# Prompt
Give a verbatim repeat of the lines that run from the line containing "S -12.153 -9.402 6.797" to the end of the data below.

START Given records

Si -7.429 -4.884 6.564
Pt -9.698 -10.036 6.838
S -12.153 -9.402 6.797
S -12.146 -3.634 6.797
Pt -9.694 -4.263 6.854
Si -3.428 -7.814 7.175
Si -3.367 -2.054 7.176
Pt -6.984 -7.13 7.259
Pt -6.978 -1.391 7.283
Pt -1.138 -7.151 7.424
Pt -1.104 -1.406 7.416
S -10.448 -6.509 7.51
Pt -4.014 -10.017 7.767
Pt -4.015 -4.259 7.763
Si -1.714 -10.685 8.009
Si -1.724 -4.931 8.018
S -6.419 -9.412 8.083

END Given records

# Finished exercise
S -12.153 -9.402 6.797
S -12.146 -3.634 6.797
Pt -9.694 -4.263 6.854
Si -3.428 -7.814 7.175
Si -3.367 -2.054 7.176
Pt -6.984 -7.13 7.259
Pt -6.978 -1.391 7.283
Pt -1.138 -7.151 7.424
Pt -1.104 -1.406 7.416
S -10.448 -6.509 7.51
Pt -4.014 -10.017 7.767
Pt -4.015 -4.259 7.763
Si -1.714 -10.685 8.009
Si -1.724 -4.931 8.018
S -6.419 -9.412 8.083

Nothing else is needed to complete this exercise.